*EXERCISE DESCRIPTION*:
In the entries below, find every line with the string "tetragonal" and copy it.

'''

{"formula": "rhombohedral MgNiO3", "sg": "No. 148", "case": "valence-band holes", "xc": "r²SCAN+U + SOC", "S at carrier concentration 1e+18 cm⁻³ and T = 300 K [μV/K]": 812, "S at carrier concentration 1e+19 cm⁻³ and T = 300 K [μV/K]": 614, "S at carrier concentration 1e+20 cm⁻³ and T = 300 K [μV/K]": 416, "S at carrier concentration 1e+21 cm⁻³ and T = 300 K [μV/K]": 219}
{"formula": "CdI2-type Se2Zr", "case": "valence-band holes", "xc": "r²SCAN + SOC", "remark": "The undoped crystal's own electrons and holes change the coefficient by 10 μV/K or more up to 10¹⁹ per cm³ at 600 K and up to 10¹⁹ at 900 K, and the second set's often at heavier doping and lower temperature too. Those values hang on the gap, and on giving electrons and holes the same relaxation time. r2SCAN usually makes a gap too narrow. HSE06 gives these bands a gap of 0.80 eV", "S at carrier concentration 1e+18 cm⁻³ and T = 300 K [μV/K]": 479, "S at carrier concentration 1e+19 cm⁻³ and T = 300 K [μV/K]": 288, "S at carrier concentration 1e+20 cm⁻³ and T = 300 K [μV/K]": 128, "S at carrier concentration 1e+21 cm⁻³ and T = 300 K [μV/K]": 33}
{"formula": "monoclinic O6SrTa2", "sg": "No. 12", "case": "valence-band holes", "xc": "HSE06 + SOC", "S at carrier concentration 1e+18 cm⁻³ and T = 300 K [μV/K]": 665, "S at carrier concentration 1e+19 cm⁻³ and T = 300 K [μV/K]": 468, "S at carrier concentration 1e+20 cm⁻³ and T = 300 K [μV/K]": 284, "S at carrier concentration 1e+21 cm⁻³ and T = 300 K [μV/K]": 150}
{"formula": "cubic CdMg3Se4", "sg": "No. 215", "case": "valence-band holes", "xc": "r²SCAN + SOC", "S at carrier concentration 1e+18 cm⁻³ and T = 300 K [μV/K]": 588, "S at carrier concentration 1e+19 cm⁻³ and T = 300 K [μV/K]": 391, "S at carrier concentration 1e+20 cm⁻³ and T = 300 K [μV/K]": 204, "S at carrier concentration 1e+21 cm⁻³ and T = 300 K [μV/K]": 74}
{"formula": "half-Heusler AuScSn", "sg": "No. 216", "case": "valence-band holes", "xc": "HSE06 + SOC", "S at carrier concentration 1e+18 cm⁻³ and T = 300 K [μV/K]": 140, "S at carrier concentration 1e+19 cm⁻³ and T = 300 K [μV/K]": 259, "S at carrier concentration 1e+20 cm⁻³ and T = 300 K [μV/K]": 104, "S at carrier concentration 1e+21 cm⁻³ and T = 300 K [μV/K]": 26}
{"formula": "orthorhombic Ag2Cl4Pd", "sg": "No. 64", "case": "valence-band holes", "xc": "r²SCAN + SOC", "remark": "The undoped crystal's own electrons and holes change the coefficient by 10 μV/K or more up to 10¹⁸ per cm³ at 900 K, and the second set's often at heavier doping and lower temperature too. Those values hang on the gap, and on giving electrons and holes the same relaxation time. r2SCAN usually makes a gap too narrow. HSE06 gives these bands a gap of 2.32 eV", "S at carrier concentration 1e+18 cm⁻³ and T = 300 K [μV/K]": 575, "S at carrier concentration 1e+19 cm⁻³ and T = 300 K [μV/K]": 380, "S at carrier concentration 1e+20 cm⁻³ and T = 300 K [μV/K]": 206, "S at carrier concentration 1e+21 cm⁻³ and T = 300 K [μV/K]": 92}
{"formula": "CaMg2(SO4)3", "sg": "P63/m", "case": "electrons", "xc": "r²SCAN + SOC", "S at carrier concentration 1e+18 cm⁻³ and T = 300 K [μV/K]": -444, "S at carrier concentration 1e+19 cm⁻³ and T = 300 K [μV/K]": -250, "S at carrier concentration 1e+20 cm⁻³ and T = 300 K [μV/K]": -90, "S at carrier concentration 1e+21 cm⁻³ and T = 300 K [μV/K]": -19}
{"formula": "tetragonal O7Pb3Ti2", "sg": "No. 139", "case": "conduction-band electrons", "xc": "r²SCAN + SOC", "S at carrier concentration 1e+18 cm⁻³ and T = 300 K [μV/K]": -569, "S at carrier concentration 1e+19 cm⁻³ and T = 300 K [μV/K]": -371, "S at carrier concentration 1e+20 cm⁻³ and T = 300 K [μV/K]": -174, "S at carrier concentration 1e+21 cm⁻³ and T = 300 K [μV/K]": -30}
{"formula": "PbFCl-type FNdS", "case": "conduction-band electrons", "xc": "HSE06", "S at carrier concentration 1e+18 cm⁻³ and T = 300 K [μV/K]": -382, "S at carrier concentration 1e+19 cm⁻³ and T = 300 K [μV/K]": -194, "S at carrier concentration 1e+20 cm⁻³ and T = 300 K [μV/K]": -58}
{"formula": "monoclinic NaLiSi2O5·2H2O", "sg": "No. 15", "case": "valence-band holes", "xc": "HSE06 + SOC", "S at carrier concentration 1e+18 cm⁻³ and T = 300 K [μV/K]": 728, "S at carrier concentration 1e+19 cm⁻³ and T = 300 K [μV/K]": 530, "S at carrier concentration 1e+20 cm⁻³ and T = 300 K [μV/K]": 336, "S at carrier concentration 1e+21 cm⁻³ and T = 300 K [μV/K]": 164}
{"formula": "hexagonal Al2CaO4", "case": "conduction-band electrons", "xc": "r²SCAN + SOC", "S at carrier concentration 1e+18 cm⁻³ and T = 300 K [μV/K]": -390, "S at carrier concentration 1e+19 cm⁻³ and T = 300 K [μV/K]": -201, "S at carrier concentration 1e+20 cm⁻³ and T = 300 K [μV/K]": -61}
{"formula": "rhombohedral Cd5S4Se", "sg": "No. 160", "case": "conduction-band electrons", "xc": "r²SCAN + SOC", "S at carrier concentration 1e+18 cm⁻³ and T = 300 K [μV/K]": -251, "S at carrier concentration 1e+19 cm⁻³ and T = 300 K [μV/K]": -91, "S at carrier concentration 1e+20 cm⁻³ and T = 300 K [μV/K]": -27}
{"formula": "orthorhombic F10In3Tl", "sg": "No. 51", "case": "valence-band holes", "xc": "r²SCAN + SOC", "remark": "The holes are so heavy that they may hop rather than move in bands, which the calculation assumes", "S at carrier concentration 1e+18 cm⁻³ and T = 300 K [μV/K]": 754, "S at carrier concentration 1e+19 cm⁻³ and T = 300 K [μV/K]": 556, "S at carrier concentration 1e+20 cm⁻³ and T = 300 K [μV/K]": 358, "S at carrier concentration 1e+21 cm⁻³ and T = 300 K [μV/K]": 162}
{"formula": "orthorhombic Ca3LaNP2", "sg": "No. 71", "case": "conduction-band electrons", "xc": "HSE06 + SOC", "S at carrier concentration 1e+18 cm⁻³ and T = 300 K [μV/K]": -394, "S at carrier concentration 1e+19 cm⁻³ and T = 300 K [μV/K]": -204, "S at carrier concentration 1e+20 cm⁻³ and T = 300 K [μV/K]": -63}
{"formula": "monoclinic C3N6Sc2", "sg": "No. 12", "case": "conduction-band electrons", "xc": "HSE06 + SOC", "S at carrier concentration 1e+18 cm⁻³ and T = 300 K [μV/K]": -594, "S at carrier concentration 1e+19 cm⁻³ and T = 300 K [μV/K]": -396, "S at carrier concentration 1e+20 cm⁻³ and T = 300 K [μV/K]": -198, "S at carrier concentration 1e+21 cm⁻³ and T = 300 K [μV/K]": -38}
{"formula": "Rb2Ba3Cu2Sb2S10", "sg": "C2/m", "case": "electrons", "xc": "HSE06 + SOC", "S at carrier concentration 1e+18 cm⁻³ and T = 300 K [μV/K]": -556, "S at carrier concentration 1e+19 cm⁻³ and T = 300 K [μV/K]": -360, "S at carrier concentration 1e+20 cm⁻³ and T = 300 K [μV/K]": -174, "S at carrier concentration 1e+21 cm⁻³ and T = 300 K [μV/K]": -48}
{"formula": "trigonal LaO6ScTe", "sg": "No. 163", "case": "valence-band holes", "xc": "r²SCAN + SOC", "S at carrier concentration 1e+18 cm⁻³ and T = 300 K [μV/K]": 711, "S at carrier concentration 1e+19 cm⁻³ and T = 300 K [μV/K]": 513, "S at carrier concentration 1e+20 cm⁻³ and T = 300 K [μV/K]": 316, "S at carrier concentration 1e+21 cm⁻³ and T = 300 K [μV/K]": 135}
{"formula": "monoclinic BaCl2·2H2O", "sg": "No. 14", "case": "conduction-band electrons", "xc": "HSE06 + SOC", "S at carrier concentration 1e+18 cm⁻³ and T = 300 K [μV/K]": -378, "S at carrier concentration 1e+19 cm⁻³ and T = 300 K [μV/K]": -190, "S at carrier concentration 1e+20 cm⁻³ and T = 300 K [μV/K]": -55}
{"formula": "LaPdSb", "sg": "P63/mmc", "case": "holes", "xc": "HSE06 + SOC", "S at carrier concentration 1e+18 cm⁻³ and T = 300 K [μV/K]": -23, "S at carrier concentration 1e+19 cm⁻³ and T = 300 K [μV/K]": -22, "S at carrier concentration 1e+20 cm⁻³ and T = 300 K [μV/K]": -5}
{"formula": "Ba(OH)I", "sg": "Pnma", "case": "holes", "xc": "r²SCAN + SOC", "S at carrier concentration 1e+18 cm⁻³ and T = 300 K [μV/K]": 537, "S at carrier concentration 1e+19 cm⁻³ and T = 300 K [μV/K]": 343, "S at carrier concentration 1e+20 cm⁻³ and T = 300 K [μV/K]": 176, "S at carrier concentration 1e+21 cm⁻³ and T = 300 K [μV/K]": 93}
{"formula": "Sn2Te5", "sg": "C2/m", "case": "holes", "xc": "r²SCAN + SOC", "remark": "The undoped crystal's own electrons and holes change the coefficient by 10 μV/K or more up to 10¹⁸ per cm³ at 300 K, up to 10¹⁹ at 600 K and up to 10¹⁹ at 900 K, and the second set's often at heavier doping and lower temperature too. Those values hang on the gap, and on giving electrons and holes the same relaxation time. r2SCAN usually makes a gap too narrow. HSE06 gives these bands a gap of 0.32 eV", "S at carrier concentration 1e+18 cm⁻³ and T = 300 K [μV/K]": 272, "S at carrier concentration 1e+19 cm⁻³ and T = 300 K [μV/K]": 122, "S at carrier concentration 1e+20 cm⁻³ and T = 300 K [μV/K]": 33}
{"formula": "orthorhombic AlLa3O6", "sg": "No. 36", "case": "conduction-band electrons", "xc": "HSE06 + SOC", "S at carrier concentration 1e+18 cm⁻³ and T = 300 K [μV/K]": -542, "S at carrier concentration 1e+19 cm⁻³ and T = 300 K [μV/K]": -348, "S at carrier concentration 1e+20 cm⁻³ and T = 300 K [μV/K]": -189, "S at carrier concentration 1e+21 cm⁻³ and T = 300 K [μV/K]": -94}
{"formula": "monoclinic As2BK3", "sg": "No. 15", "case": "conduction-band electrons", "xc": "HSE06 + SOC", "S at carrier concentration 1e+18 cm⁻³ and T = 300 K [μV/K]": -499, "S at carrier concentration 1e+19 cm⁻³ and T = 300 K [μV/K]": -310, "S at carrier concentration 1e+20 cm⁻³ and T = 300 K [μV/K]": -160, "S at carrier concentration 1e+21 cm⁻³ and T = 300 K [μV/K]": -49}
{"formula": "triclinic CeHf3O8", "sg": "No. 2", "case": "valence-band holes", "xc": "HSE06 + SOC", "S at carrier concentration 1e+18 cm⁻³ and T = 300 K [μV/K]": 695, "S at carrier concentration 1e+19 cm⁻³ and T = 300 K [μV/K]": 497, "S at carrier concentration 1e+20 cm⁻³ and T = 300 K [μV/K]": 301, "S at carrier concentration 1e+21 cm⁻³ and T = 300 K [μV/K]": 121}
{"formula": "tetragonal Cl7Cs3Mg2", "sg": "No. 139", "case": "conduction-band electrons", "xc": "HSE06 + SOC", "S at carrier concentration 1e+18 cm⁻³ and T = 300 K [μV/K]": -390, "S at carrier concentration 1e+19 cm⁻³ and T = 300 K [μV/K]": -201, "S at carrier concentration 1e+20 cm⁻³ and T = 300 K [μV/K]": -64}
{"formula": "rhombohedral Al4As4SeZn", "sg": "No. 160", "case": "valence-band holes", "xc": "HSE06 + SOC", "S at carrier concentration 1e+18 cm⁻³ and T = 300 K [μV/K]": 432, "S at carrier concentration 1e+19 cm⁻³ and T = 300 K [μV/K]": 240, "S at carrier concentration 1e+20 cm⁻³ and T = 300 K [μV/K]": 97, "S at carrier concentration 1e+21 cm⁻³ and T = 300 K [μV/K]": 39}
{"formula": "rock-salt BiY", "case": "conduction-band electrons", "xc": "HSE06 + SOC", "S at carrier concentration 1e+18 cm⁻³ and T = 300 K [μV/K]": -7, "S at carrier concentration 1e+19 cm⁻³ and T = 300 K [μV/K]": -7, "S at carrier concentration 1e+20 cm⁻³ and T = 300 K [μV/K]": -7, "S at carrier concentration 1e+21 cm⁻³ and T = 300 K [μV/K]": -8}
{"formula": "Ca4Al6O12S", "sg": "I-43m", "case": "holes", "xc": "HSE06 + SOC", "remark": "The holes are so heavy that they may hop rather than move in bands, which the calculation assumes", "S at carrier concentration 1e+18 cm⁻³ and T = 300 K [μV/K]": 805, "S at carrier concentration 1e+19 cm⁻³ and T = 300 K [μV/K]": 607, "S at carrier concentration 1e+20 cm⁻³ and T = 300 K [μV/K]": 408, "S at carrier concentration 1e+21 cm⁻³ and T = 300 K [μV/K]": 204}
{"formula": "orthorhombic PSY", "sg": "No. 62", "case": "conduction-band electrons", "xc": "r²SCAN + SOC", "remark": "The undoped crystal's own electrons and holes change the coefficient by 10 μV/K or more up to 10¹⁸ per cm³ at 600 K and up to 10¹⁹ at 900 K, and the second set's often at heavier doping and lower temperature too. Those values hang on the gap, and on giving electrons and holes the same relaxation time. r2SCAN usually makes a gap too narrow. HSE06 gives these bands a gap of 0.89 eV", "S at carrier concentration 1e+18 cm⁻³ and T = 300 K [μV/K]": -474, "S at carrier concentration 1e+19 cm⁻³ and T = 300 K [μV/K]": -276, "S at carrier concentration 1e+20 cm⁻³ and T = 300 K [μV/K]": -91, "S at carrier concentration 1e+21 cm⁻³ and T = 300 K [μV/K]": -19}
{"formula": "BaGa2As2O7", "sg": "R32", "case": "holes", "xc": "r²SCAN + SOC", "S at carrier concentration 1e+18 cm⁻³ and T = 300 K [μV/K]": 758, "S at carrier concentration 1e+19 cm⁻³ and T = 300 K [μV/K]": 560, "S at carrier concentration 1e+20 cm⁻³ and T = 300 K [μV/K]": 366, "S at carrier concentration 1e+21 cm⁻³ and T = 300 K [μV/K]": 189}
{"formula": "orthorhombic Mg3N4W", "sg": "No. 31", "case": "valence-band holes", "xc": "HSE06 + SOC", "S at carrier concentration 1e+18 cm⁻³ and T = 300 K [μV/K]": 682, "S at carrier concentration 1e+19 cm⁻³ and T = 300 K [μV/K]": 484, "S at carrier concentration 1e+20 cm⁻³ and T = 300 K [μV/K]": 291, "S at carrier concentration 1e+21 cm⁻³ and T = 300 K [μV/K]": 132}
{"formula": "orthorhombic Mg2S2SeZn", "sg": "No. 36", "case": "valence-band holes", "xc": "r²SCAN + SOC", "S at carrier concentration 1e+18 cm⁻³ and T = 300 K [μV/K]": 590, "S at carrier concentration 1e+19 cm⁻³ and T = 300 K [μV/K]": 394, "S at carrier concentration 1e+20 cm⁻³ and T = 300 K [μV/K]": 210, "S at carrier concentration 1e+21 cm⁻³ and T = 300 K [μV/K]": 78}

'''

*COMPLETED EXERCISE*:
{"formula": "tetragonal O7Pb3Ti2", "sg": "No. 139", "case": "conduction-band electrons", "xc": "r²SCAN + SOC", "S at carrier concentration 1e+18 cm⁻³ and T = 300 K [μV/K]": -569, "S at carrier concentration 1e+19 cm⁻³ and T = 300 K [μV/K]": -371, "S at carrier concentration 1e+20 cm⁻³ and T = 300 K [μV/K]": -174, "S at carrier concentration 1e+21 cm⁻³ and T = 300 K [μV/K]": -30}
{"formula": "tetragonal Cl7Cs3Mg2", "sg": "No. 139", "case": "conduction-band electrons", "xc": "HSE06 + SOC", "S at carrier concentration 1e+18 cm⁻³ and T = 300 K [μV/K]": -390, "S at carrier concentration 1e+19 cm⁻³ and T = 300 K [μV/K]": -201, "S at carrier concentration 1e+20 cm⁻³ and T = 300 K [μV/K]": -64}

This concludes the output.